**To do**
In the data that follows, find the line with "Ge 1.513 8.173 8.406"; transcribe it, every later line up to the one with "Rh 7.354 7.442 16.003", and that line as well, exactly and with no others.
= Beginning of Section =
Relaxed surfaces of ScRh6Ge4 (P-6m2)

Miller indices refer to the conventional cell with roughly a = 7.2 Å, c = 3.8 Å. A slab's termination, or an adsorbate's site, needn't be the most stable one. Unless it was free, the lattice is the bulk crystal's, which may come from another functional.

A (20-21) slab (20 Ge, 30 Rh and 5 Sc atoms), relaxed in r2SCAN with the first 16 atoms held:
55
Lattice="7.1598 0 0 3.5799 9.7028 0 0 0 25.8936" pbc="T T F"
Ge 5.074 7.945 10.896
Ge 9.246 7.945 10.896
Ge 7.16 2.766 11.29
Ge 3.58 4.42 12.219
Rh 3.58 1.898 12.335
Rh 3.58 8.878 12.692
Rh 5.053 6.398 12.757
Rh 9.267 6.398 12.757
Sc 7.16 8.611 13.014
Rh 1.427 3.625 13.175
Rh 5.732 3.625 13.175
Ge 1.494 1.112 13.28
Ge 5.666 1.112 13.28
Ge 7.16 5.636 13.674
Ge 3.58 7.29 14.604
Rh 3.58 4.768 14.72
Ge 7.16 8.369 7.486
Rh 7.16 5.859 7.865
Rh 2.198 0.684 8.039
Rh 4.962 0.684 8.039
Rh 3.58 3.116 7.992
Ge 2.185 5.076 8.36
Ge 4.975 5.076 8.36
Sc 7.16 2.871 8.528
Rh 5.021 7.585 8.513
Rh 9.299 7.585 8.513
Ge 3.58 9.604 8.692
Ge 3.58 1.553 9.875
Rh 7.16 8.763 9.97
Rh 2.092 3.537 10.329
Rh 5.068 3.537 10.329
Rh 3.58 5.964 10.301
Sc 7.16 5.787 10.451
Rh 1.41 0.741 10.773
Rh 5.75 0.741 10.773
Rh 7.16 2.019 15.08
Rh 5.026 9.286 15.161
Rh 9.293 9.286 15.161
Sc 3.58 1.772 15.476
Ge 5.701 3.989 15.641
Ge 8.619 3.989 15.641
Rh 5.722 6.489 15.569
Rh 8.598 6.489 15.569
Ge 7.16 8.498 16.038
Ge 7.16 0.561 17.15
Rh 3.58 7.656 17.106
Sc 3.58 4.875 17.367
Rh 1.524 2.538 17.523
Rh 5.636 2.538 17.523
Rh 7.16 4.953 17.482
Rh 5.759 9.422 17.831
Rh 8.56 9.422 17.831
Ge 5.74 6.959 18.045
Ge 8.579 6.959 18.045
Ge 3.58 1.66 18.4

A (20-21) slab (40 Ge, 60 Rh and 10 Sc atoms), relaxed in r2SCAN with the first 44 atoms held:
110
Lattice="10.3422 0 0 -4.9567 13.4344 0 0 0 26.8232" pbc="T T F"
Ge 2.595 0.958 11.29
Ge 0.117 7.675 11.29
Ge 2.907 4.888 12.219
Ge 0.429 11.606 12.219
Rh 0.541 4.015 12.335
Rh -1.937 10.733 12.335
Rh 7.09 6.432 12.692
Rh 4.612 13.149 12.692
Rh 6.732 0.238 12.757
Rh 5.273 4.191 12.757
Rh 4.254 6.955 12.757
Rh 2.795 10.908 12.757
Sc 8.078 2.981 13.014
Sc 5.6 9.698 13.014
Rh 2.907 2.594 13.175
Rh 1.417 6.633 13.175
Rh 0.429 9.311 13.175
Rh -1.061 13.35 13.175
Ge 0.526 1.787 13.28
Ge -0.918 5.7 13.28
Ge -1.952 8.504 13.28
Ge -3.396 12.418 13.28
Ge 5.288 1.951 13.674
Ge 2.81 8.668 13.674
Ge 5.6 5.882 14.604
Ge 3.122 12.599 14.604
Rh 3.234 5.009 14.72
Rh 0.755 11.726 14.72
Rh 1.919 0.708 15.077
Rh 9.425 1.232 15.142
Rh 7.966 5.185 15.142
Rh -0.559 7.425 15.077
Rh 6.946 7.949 15.142
Rh 5.488 11.902 15.142
Sc 0.429 3.974 15.399
Sc -2.049 10.691 15.399
Rh 6.588 0.909 15.56
Rh 5.6 3.588 15.56
Rh 4.11 7.626 15.56
Rh 3.122 10.305 15.56
Ge 3.219 2.78 15.665
Ge 1.775 6.694 15.665
Ge 0.741 9.498 15.665
Ge -0.703 13.411 15.665
Ge 5.384 9.611 7.481
Rh 2.984 8.71 7.821
Rh -0.022 2.233 8.042
Rh 1.766 4.369 8.015
Rh -2.575 9.043 8.029
Rh -0.791 11.237 7.998
Rh -3.565 11.604 8.034
Rh -0.945 5.045 8.059
Rh 5.922 2.187 8.244
Ge 1.487 10.491 8.346
Ge 4.085 3.726 8.42
Ge 3.069 6.396 8.357
Ge 0.467 13.271 8.419
Sc 2.345 1.258 8.525
Rh 5.37 7.369 8.516
Sc 0.244 7.491 8.506
Rh 3.865 11.27 8.526
Rh 7.889 0.52 8.567
Rh 6.41 4.74 8.571
Ge 7.782 6.746 8.691
Ge 5.26 13.319 8.713
Rh 8.137 2.996 9.859
Ge 0.163 3.869 9.865
Ge -2.253 10.618 9.868
Rh 5.754 9.754 9.988
Rh 4.368 5.426 10.295
Rh 1.566 5.952 10.342
Rh 0.113 9.903 10.336
Rh 1.866 12.122 10.274
Rh 2.592 3.207 10.373
Sc 2.964 8.722 10.402
Rh -0.922 12.694 10.361
Sc 5.318 1.957 10.674
Rh 0.187 1.58 10.767
Rh -1.314 5.631 10.773
Rh -2.262 8.295 10.782
Rh -3.772 12.37 10.779
Ge 8.165 0.802 10.913
Ge 6.738 4.685 10.921
Ge 5.702 7.503 10.907
Ge 4.244 11.428 10.907
Ge 5.489 9.658 16.05
Ge 7.97 2.939 16.052
Ge 0.526 0.201 17.118
Rh 5.939 6.006 17.088
Ge -1.99 6.893 17.106
Rh 3.464 12.727 17.089
Sc 3.344 5.01 17.394
Sc 0.848 11.797 17.39
Rh 4.651 1.718 17.486
Rh 1.862 2.296 17.54
Rh 2.224 8.45 17.503
Rh -2.044 12.914 17.546
Rh 0.382 6.197 17.584
Rh -0.632 8.968 17.586
Rh 9.315 1.928 17.83
Rh 8.351 4.573 17.834
Rh 6.868 8.677 17.821
Rh 5.885 11.312 17.815
Ge 7.013 1.072 18.047
Ge 6.038 3.743 18.045
Ge 4.578 7.804 18.049
Ge 3.586 10.472 18.051
Ge 0.307 3.912 18.38
Ge -2.16 10.67 18.379
Ge 0.738 7.897 19.26

A (10-11) slab (16 Ge, 24 Rh and 4 Sc atoms), relaxed in r2SCAN with the first 16 atoms held:
44
Lattice="7.1598 0 0 3.5799 7.2368 0 0 0 27.5479" pbc="T T F"
Ge 5.074 5.842 11.841
Ge 9.246 5.842 11.841
Ge 3.58 2.077 11.929
Rh 1.427 1.013 12.57
Rh 5.732 1.013 12.57
Rh 2.107 3.768 13.089
Rh 5.053 3.768 13.089
Ge 7.16 2.747 13.703
Rh 3.58 6.131 13.844
Sc 7.16 5.772 14.06
Rh 3.58 1.582 14.404
Ge 1.494 0.529 15.038
Ge 5.666 0.529 15.038
Ge 3.58 4.001 15.126
Rh 5.732 2.937 15.767
Rh 8.587 2.937 15.767
Rh 3.58 2.272 7.558
Sc 7.16 2.099 8.171
Rh 7.16 4.781 8.276
Ge 2.206 3.974 8.543
Ge 4.954 3.974 8.543
Ge 3.58 0.07 8.662
Rh 5.022 6.29 9.426
Rh 9.298 6.29 9.426
Rh 2.09 1.827 9.845
Rh 5.07 1.827 9.845
Ge 7.16 0.74 10.561
Rh 3.58 4.163 10.636
Sc 7.16 3.923 10.818
Rh 7.16 6.907 11.193
Rh 5.016 5.708 16.291
Rh 9.303 5.708 16.291
Ge 7.16 4.662 16.845
Rh 7.16 0.832 17.069
Sc 3.58 0.487 17.324
Rh 3.58 3.498 17.544
Ge 1.47 2.486 18.272
Ge 5.69 2.486 18.272
Ge 3.58 5.972 18.502
Rh 5.736 4.816 18.807
Rh 8.584 4.816 18.807
Rh 1.753 0.34 19.243
Rh 5.407 0.34 19.243
Ge 7.16 6.289 20.061

A (10-10) slab (16 Ge, 24 Rh and 4 Sc atoms), relaxed in r2SCAN with the first 14 atoms held:
44
Lattice="7.1598 0 0 0 7.4631 0 0 0 27.3011" pbc="T T F"
Ge 1.494 1.866 12.446
Ge 5.666 1.866 12.446
Ge 1.494 5.597 12.446
Ge 5.666 5.597 12.446
Rh 0 0 13.232
Rh 0 3.732 13.232
Sc 3.58 0 13.651
Sc 3.58 3.732 13.651
Rh 1.473 1.866 14.867
Rh 5.687 1.866 14.867
Rh 1.473 5.597 14.867
Rh 5.687 5.597 14.867
Ge 0 0 15.717
Ge 0 3.732 15.717
Sc 0 0 8.149
Rh 2.099 1.773 8.735
Rh 5.06 1.773 8.735
Rh 2.099 5.69 8.735
Rh 5.06 5.69 8.735
Ge 3.58 3.732 9.266
Ge 3.58 0 9.367
Ge 0 2.012 9.923
Ge 0 5.452 9.923
Rh 1.408 0 10.785
Rh 5.751 0 10.785
Rh 1.53 3.732 10.786
Rh 5.63 3.732 10.786
Rh 3.58 1.82 11.21
Rh 3.58 5.643 11.21
Ge 3.58 1.872 16.091
Ge 3.58 5.592 16.091
Rh 2.14 0 16.959
Rh 5.02 0 16.959
Rh 2.134 3.732 16.975
Rh 5.026 3.732 16.975
Rh 0 1.836 17.438
Rh 0 5.627 17.438
Ge 2.109 1.814 18.729
Ge 5.051 1.814 18.729
Ge 2.109 5.649 18.729
Ge 5.051 5.649 18.729
Sc 0 3.732 19.084
Rh 3.58 0 19.394
Rh 3.58 3.732 19.367

A (11-21) slab (16 Ge, 24 Rh and 4 Sc atoms), relaxed in r2SCAN with the first 19 atoms held:
44
Lattice="8.0738 0 0 -1.45 7.9426 0 0 0 24.4319" pbc="T T F"
Ge 6.624 1.488 10.262
Sc 3.449 4.136 10.262
Rh -0.991 7.839 10.262
Ge 2.587 1.222 10.475
Rh 0.719 2.761 10.491
Rh 0.275 5.497 11.292
Rh 6.18 3.612 11.554
Ge 2.462 6.712 11.554
Rh 4.715 1.14 11.815
Rh 7.486 1.195 12.617
Ge -0.188 7.576 12.632
Rh 2.183 1.965 12.845
Ge 0.275 3.556 12.845
Sc 5.174 6.204 12.845
Ge 4.312 3.29 13.059
Rh 2.443 4.829 13.074
Rh 1.999 7.565 13.875
Ge 5.637 0.838 14.137
Rh -0.169 5.68 14.137
Ge 4.668 3.407 7.448
Ge 3.463 7.192 7.684
Rh 2.761 4.749 7.847
Rh 5.422 5.714 7.783
Ge -0.651 7.057 7.867
Rh 7.019 0.683 7.963
Sc 1.325 2.049 8.097
Rh 6.715 3.342 8.677
Rh 4.442 1.482 8.849
Ge 0.623 4.7 8.898
Rh 1.474 7.028 9.119
Rh 4.293 7.071 10.028
Ge 6.173 5.5 10.06
Rh 6.443 3.209 14.376
Rh 1.103 3.275 15.199
Sc 0.508 0.269 15.303
Ge 3.028 1.804 15.341
Rh 3.949 4.085 15.322
Ge 2.067 5.599 15.502
Rh 4.192 6.941 15.644
Ge 5.981 5.395 15.694
Rh 5.293 1.584 16.355
Rh 1.37 7.679 16.54
Ge 7.252 2.984 16.702
Rh -0.021 5.305 16.832

A (30-31) slab (24 Ge, 36 Rh and 6 Sc atoms), relaxed in r2SCAN with the first 26 atoms held:
66
Lattice="7.1598 0 0 3.5799 12.7972 0 0 0 26.3671" pbc="T T F"
Rh 3.58 6.335 11.066
Rh 5.732 8.189 11.569
Rh 8.587 8.189 11.569
Ge 7.16 10.258 11.685
Rh 7.16 3.727 11.924
Ge 5.666 5.74 12.141
Ge 8.654 5.74 12.141
Sc 3.58 3.524 12.29
Ge 3.58 12.056 12.29
Rh 1.473 1.303 12.45
Rh 5.687 1.303 12.45
Rh 3.58 9.599 12.874
Rh 5.732 11.454 13.377
Rh 8.587 11.454 13.377
Ge 3.58 0.725 13.493
Rh 7.16 6.991 13.732
Ge 5.666 9.004 13.949
Ge 8.654 9.004 13.949
Ge 7.16 2.523 14.098
Sc 3.58 6.788 14.098
Rh 1.473 4.567 14.258
Rh 5.687 4.567 14.258
Rh 7.16 0.067 14.682
Rh 2.152 1.921 15.185
Rh 5.007 1.921 15.185
Ge 3.58 3.989 15.301
Rh 3.58 0.65 8.342
Rh 3.58 10.209 8.408
Ge 5.263 12.019 8.576
Ge 9.057 12.019 8.576
Ge 3.58 5.523 8.687
Rh 2.181 7.66 8.871
Rh 4.979 7.66 8.871
Sc 7.16 9.634 9.045
Rh 3.58 3.087 9.429
Ge 7.16 6.908 9.698
Rh 1.468 4.943 9.846
Rh 5.692 4.943 9.846
Rh 7.16 0.419 10.039
Ge 1.411 2.466 10.23
Ge 5.749 2.466 10.23
Ge 3.58 8.793 10.501
Sc 3.58 0.198 10.743
Rh 5.054 10.813 10.66
Rh 9.265 10.813 10.66
Rh 7.16 10.247 15.528
Ge 5.691 12.279 15.717
Ge 8.628 12.279 15.717
Ge 7.16 5.83 15.974
Rh 5.692 7.847 16.08
Rh 8.628 7.847 16.08
Sc 3.58 9.947 16.232
Rh 7.16 3.312 16.473
Rh 2.157 5.165 16.902
Rh 5.003 5.165 16.902
Ge 3.58 7.105 17.215
Sc 7.16 0.661 17.281
Rh 3.58 0.815 17.36
Ge 2.15 2.822 17.553
Ge 5.01 2.822 17.553
Ge 7.16 9.232 17.756
Rh 5.685 11.373 17.889
Rh 8.635 11.373 17.889
Rh 4.891 8.842 18.436
Rh 9.428 8.842 18.436
Ge 3.58 10.883 18.96

A (21-31) slab (24 Ge, 36 Rh and 6 Sc atoms), relaxed in r2SCAN with the first 25 atoms held:
66
Lattice="8.0738 0 0 0.2747 10.3385 0 0 0 26.8369" pbc="T T F"
Ge 4.312 5.175 11.324
Rh 7.486 3.036 11.419
Rh 2.183 3.839 11.448
Ge 1.262 1.528 11.824
Rh 7.905 7.759 11.771
Sc 6.624 0.253 12.374
Rh 6.44 5.431 12.642
Rh 4.168 9.317 12.939
Rh 3.449 1.828 13.031
Ge 5.637 3.071 12.981
Ge 1.999 8.028 13.035
Ge 6.036 7.823 13.308
Rh 1.137 5.684 13.404
Rh 3.908 6.487 13.433
Rh 1.281 0.068 13.755
Ge 2.987 4.176 13.809
Sc 0.275 2.901 14.358
Rh 8.164 8.079 14.626
Rh 5.618 1.627 14.923
Ge 3.449 0.337 15.02
Rh 5.174 4.476 15.016
Ge 7.361 5.718 14.965
Ge 7.486 0.133 15.293
Rh 2.862 8.332 15.389
Rh 5.633 9.135 15.418
Rh 4.473 3.296 8.008
Ge 6.254 6.635 8.006
Rh 4.768 8.443 8.179
Sc 3.341 5.392 8.72
Rh 2.974 0.203 8.875
Ge 2.446 8.187 8.921
Ge 6.614 2.609 9.027
Rh 0.617 4.045 9.024
Rh 0.32 6.882 9.069
Ge 2.485 2.564 9.16
Rh 5.688 0.27 9.382
Rh 0.388 1.151 9.589
Rh 6.137 5.017 9.724
Ge 7.867 9.194 9.727
Sc 5.132 7.868 10.563
Rh 4.688 2.743 10.672
Ge 3.924 0.428 11.03
Ge 0.256 5.386 11.04
Rh 2.433 6.694 10.959
Rh 1.967 9.497 11.055
Rh 3.001 2.706 15.753
Ge 4.736 6.792 15.798
Rh 1.576 0.355 16.598
Sc 1.986 5.447 16.617
Rh 7.313 4.308 16.907
Ge 0.982 8.315 16.862
Ge 5.201 3.016 17.078
Rh 6.859 7.213 17.069
Rh 7.108 1.459 17.299
Ge 1.09 2.716 17.309
Rh 4.317 0.639 17.387
Rh 4.823 5.414 17.83
Sc 3.645 8.408 17.931
Ge 6.528 9.567 17.855
Rh 3.222 3.11 18.481
Rh 1.256 6.955 18.817
Ge 2.386 0.839 18.926
Ge 7.022 5.714 18.934
Rh 0.799 9.604 18.851
Rh 0.872 4.319 19.14
Ge 3.018 5.405 19.389

A (11-22) slab (28 Ge, 42 Rh and 7 Sc atoms), relaxed in r2SCAN:
77
Lattice="8.0738 0 0 0 12.4011 0 0 0 26.7748" pbc="T T F"
Ge 7.792 4.759 7.473
Rh 7.407 7.106 7.849
Rh 3.011 3.209 8.024
Ge 1.513 8.173 8.406
Rh 5.852 3.842 8.524
Rh 1.664 5.722 8.548
Ge 5.739 8.643 8.508
Sc 1.875 0.203 8.862
Rh 0.54 3.232 9.116
Ge 4.46 11.298 9.144
Rh 4.409 1.254 9.166
Ge 3.924 5.068 9.258
Rh 3.8 7.514 9.312
Rh 7.809 9.477 9.474
Rh 2.54 10.024 9.863
Ge 6.662 2.037 9.962
Sc 6.577 6.067 10.081
Rh 6.59 11.995 10.107
Ge 2.661 2.482 10.246
Rh 5.27 9.564 10.734
Ge 1.247 5.004 10.813
Rh 1.269 7.442 10.771
Ge 0.703 11.158 11.014
Rh 0.739 1.19 11.052
Rh 4.787 3.369 11.127
Rh 7.477 3.767 11.721
Rh 3.471 5.818 11.661
Ge 3.424 8.298 11.666
Ge 7.449 8.614 11.74
Sc 3.445 12.336 11.827
Rh 6.198 1.25 12.378
Rh 2.179 3.349 12.437
Ge 6.169 11.216 12.411
Ge 5.632 5.061 12.732
Rh 5.589 7.473 12.729
Rh 1.543 9.524 12.7
Ge 0.275 2.073 13.387
Ge 4.312 2.397 13.387
Sc 0.275 6.205 13.387
Rh 4.312 10.001 13.387
Rh 0.275 11.983 13.387
Ge 2.991 5.061 14.042
Rh 3.035 7.473 14.046
Rh 7.08 9.524 14.075
Rh 6.445 3.349 14.338
Rh 2.425 1.25 14.397
Ge 2.454 11.216 14.363
Sc 5.178 12.336 14.947
Ge 1.174 8.614 15.035
Rh 1.147 3.767 15.054
Rh 5.153 5.818 15.113
Ge 5.199 8.298 15.109
Rh 3.836 3.369 15.648
Rh 7.884 1.19 15.723
Ge 7.92 11.158 15.761
Ge 7.376 5.004 15.962
Rh 7.354 7.442 16.003
Rh 3.353 9.564 16.041
Ge 5.962 2.482 16.529
Sc 2.046 6.067 16.694
Rh 2.033 11.995 16.668
Ge 1.962 2.037 16.813
Rh 6.083 10.024 16.912
Rh 0.814 9.477 17.301
Ge 4.699 5.068 17.517
Rh 4.823 7.514 17.462
Rh 4.215 1.254 17.609
Ge 4.163 11.298 17.631
Rh 0.009 3.232 17.659
Sc 6.748 0.203 17.913
Rh 6.959 5.722 18.227
Rh 2.771 3.842 18.251
Ge 2.884 8.643 18.267
Ge 7.11 8.173 18.369
Rh 5.612 3.209 18.751
Rh 1.216 7.106 18.926
Ge 0.832 4.759 19.301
= End of Section =
**Result for this exercise**
Ge 1.513 8.173 8.406
Rh 5.852 3.842 8.524
Rh 1.664 5.722 8.548
Ge 5.739 8.643 8.508
Sc 1.875 0.203 8.862
Rh 0.54 3.232 9.116
Ge 4.46 11.298 9.144
Rh 4.409 1.254 9.166
Ge 3.924 5.068 9.258
Rh 3.8 7.514 9.312
Rh 7.809 9.477 9.474
Rh 2.54 10.024 9.863
Ge 6.662 2.037 9.962
Sc 6.577 6.067 10.081
Rh 6.59 11.995 10.107
Ge 2.661 2.482 10.246
Rh 5.27 9.564 10.734
Ge 1.247 5.004 10.813
Rh 1.269 7.442 10.771
Ge 0.703 11.158 11.014
Rh 0.739 1.19 11.052
Rh 4.787 3.369 11.127
Rh 7.477 3.767 11.721
Rh 3.471 5.818 11.661
Ge 3.424 8.298 11.666
Ge 7.449 8.614 11.74
Sc 3.445 12.336 11.827
Rh 6.198 1.25 12.378
Rh 2.179 3.349 12.437
Ge 6.169 11.216 12.411
Ge 5.632 5.061 12.732
Rh 5.589 7.473 12.729
Rh 1.543 9.524 12.7
Ge 0.275 2.073 13.387
Ge 4.312 2.397 13.387
Sc 0.275 6.205 13.387
Rh 4.312 10.001 13.387
Rh 0.275 11.983 13.387
Ge 2.991 5.061 14.042
Rh 3.035 7.473 14.046
Rh 7.08 9.524 14.075
Rh 6.445 3.349 14.338
Rh 2.425 1.25 14.397
Ge 2.454 11.216 14.363
Sc 5.178 12.336 14.947
Ge 1.174 8.614 15.035
Rh 1.147 3.767 15.054
Rh 5.153 5.818 15.113
Ge 5.199 8.298 15.109
Rh 3.836 3.369 15.648
Rh 7.884 1.19 15.723
Ge 7.92 11.158 15.761
Ge 7.376 5.004 15.962
Rh 7.354 7.442 16.003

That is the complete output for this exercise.